### WORK TO COMPLETE
Return exactly the lines of the records below, starting at the line that contains "9.513 10⁵ m/s" and ending at the line that contains "Q: What does PBEsol give for Al4Co5Fe", with both of those lines kept.

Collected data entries
Simulation summary

Q: What does r²SCAN give for GaFe6Ge (space group P-6m2, No. 187) ((0001) in-plane biaxial strain of -3%)?
A: The density of states within about 0.2 eV of the Fermi energy is 0.537 states/eV per atom, the spin polarization near the Fermi level is -30.63 %, the largest local spin magnetic moment μ_spin is 2.520 μ_B, the energy difference ΔE with respect to the unstrained lattice is 23.02 meV per atom and the average of the two in-plane principal stresses (tension taken as positive) is -11.01 GPa.

Task: estimate the HSE12s result for InSb (indium monoantimonide) (space group P63/mmc, No. 194).
Answer: density of states within about 0.2 eV of the Fermi energy 0.434 states/eV per atom and ⟨v_F⟩ 9.513 10⁵ m/s

Q: What does PBEsol give for Al4Co5Fe (space group P4/mmm, No. 123) (under 10 GPa pressure)?
A: The density of states within about 0.2 eV of the Fermi energy is 0.458 states/eV per atom, the spin polarization near the Fermi level is 4.18 %, the largest local spin magnetic moment μ_spin is 2.708 μ_B, the magnetocrystalline anisotropy K per atom (K > 0 for an easy axis) is 0.015 meV per atom, the magnetocrystalline anisotropy energy per unit volume (positive values favor an easy axis) is 0.222 MJ/m³ and the orbital moment m_orb of the most strongly magnetic element is 0.047 μ_B.

Task: estimate the WC result for TiYF6 (space group Fm-3m, No. 225) ((110) biaxial strain, ε_∥ = +1%, ε_⊥ = 0).
Answer: density of states within about 0.2 eV of the Fermi energy 0.857 states/eV per atom, spin polarization near the Fermi level 100 % and largest local spin magnetic moment μ_spin 0.888 μ_B

Task: estimate the LDA (VWN)+SOC result for Mo3Al (space group Fm-3m, No. 225).
Answer: density of states within about 0.2 eV of the Fermi energy 0.832 states/eV per atom and ⟨v_F⟩ 4.314 10⁵ m/s

Q: What does PBEsol+SOC give for UAuP2 (space group I4/mmm)?
A: The density of states within about 0.2 eV of the Fermi energy is 1.322 states/eV per atom.

Q: What does PBEsol give for BeCdPb2As4 (space group I-4) (-2.4% uniaxial strain along [110])?
A: The density of states within about 0.2 eV of the Fermi energy is 0.086 states/eV per atom, the energy difference ΔE with respect to the unstrained lattice is 3.380 meV per atom and the σ_uniaxial (tensile > 0) is -1.719 GPa.

Task: estimate the r²SCAN result for Cu5Pd4 (space group C2/m, No. 12).
Answer: density of states within about 0.2 eV of the Fermi energy 0.356 states/eV per atom

Q: What does mBEEF give for Pd5Sr (space group F-43m, No. 216)?
A: The density of states within about 0.2 eV of the Fermi energy is 0.690 states/eV per atom.

Q: What does r²SCAN give for Os3Mo (space group Pmmn, No. 59) ((100) in-plane biaxial strain of -0.75%)?
A: The density of states within about 0.2 eV of the Fermi energy is 0.755 states/eV per atom, the energy difference ΔE with respect to the unstrained lattice is 4.034 meV per atom and the average of the two in-plane principal stresses (tension taken as positive) is -6.098 GPa.

Q: What does PBEsol give for MoTi3Si4 (space group Pmmm, No. 47) ((001) biaxial strain, ε_∥ = +3%, ε_⊥ = 0)?
A: The density of states within about 0.2 eV of the Fermi energy is 0.657 states/eV per atom, the energy difference ΔE with respect to the unstrained lattice is 22.79 meV per atom and the average of the two in-plane principal stresses (tension taken as positive) is 8.327 GPa.

Task: estimate the PBEsol result for Cu3ScO6 (space group Cmmm, No. 65) (-1.5% [010] uniaxial strain).
Answer: density of states within about 0.2 eV of the Fermi energy 0.678 states/eV per atom, energy difference ΔE with respect to the unstrained lattice 1.786 meV per atom and σ_uniaxial (tensile > 0) -3.565 GPa

Q: What does r²SCAN give for SnMoV2 (space group Ama2, No. 40) ((010) in-plane biaxial strain of +1.5%) (remark: doubtful: the average over energy may be far from the value at the Fermi level itself, and can even change the other way)?
A: The density of states within about 0.2 eV of the Fermi energy is 0.548 states/eV per atom.

Q: What does LDA give for Nb3In (space group Pm-3n) (-1% biaxial strain in the (001) plane)?
A: The density of states within about 0.2 eV of the Fermi energy is 1.581 states/eV per atom.

Task: estimate the SCAN+rVV10 result for Sb2S2Te (space group I4/mmm, No. 139).
Answer: density of states within about 0.2 eV of the Fermi energy 0.260 states/eV per atom

Task: estimate the LDA result for layered perovskite MoSr2O4 (space group I4/mmm, No. 139) (+2% [001] uniaxial strain).
Answer: density of states within about 0.2 eV of the Fermi energy 0.324 states/eV per atom

Q: What does r²SCAN+D3(BJ) give for Sn3S4Te2 (space group P3m1, No. 156)?
A: The density of states within about 0.2 eV of the Fermi energy is 0.264 states/eV per atom.

Q: What does BEEF-vdW give for a freestanding sheet of MoTaS2Se2 (uniaxial ε = +2% along the shortest lattice translation)?
A: The density of states within about 0.2 eV of the Fermi energy is 0.536 states/eV per atom, the energy difference ΔE with respect to the unstrained lattice is 4.004 meV per atom and the uniaxial membrane stress (negative in compression) is 1.928 N/m.

Task: estimate the r²SCAN result for Ga4NiCo2Y (space group R-3m, No. 166).
Answer: density of states within about 0.2 eV of the Fermi energy 0.521 states/eV per atom, polycrystalline shear modulus in the Voigt-Reuss-Hill approximation 58.15 GPa, aggregate Young's modulus Y (VRH) 150.6 GPa, elastic tensor component C11 246.3 GPa, elastic tensor component C12 99.51 GPa and elastic tensor component C13 66.42 GPa

Q: What does vdW-DF-cx give for Ni2Fe2Co3Mn (space group P-4m2, No. 115) (with the lattice vectors of MnCo3Pt2Ni2)?
A: The density of states within about 0.2 eV of the Fermi energy is 1.097 states/eV per atom, the spin polarization near the Fermi level is -51.68 % and the largest local spin magnetic moment μ_spin is 3.274 μ_B.

Task: estimate the r²SCAN+SOC result for CuSrSi (space group P63/mmc, No. 194).
Answer: density of states within about 0.2 eV of the Fermi energy 0.639 states/eV per atom

Q: What does optB88-vdW give for Zr2NbTe3SSe2 (space group Cm, No. 8)?
A: The density of states within about 0.2 eV of the Fermi energy is 0.481 states/eV per atom.

Task: estimate the HSE06 result for Rh6Pt (space group C2/m).
Answer: density of states within about 0.2 eV of the Fermi energy 0.894 states/eV per atom, polycrystalline shear modulus in the Voigt-Reuss-Hill approximation 159.3 GPa, aggregate Young's modulus Y (VRH) 404.1 GPa, VRH Poisson's ratio 0.268, polycrystalline longitudinal sound velocity 5.984 km s⁻¹ and transverse sound velocity v_t of the polycrystalline aggregate 3.367 km s⁻¹

Task: estimate the OFR2 result for PdRhTi6 (space group Pm-3, No. 200) (remark: doubtful: the average over energy may be far from the value at the Fermi level itself, and can even change the other way).
Answer: density of states within about 0.2 eV of the Fermi energy 1.411 states/eV per atom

### RESPONSE FOR THIS EXERCISE
Answer: density of states within about 0.2 eV of the Fermi energy 0.434 states/eV per atom and ⟨v_F⟩ 9.513 10⁵ m/s

Q: What does PBEsol give for Al4Co5Fe (space group P4/mmm, No. 123) (under 10 GPa pressure)?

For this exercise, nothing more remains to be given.